▸ **WHAT TO DO**: Copy the listing out in full. Keep every word as it is.

▸ **SUPPLIED INFORMATION**:
Calculated properties

crystal & case & functional & remark & a$_{iso}$(⁷³Ge) [MHz] & b(⁷³Ge) (hyperfine tensor with A∥ = a + 2b) [MHz] \\
\hline
zinc-blende Si$_{0.5}$Ge$_{0.5}$ & $\mathrm{H_{i}}$-$\mathrm{C_{Si}}$, an ordered alloy, charge 0, spin 1/2, about C3v symmetry, nucleus: Ge with 1 H at 2.16 Å and 3 Si at 2.35 Å, with the most spin & r2SCAN on HSE06 geometries & the isotropic part lacks core polarization & -40.7 & -26.7 \\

▸ **RESPONSE**:
Calculated properties

crystal & case & functional & remark & a$_{iso}$(⁷³Ge) [MHz] & b(⁷³Ge) (hyperfine tensor with A∥ = a + 2b) [MHz] \\
\hline
zinc-blende Si$_{0.5}$Ge$_{0.5}$ & $\mathrm{H_{i}}$-$\mathrm{C_{Si}}$, an ordered alloy, charge 0, spin 1/2, about C3v symmetry, nucleus: Ge with 1 H at 2.16 Å and 3 Si at 2.35 Å, with the most spin & r2SCAN on HSE06 geometries & the isotropic part lacks core polarization & -40.7 & -26.7 \\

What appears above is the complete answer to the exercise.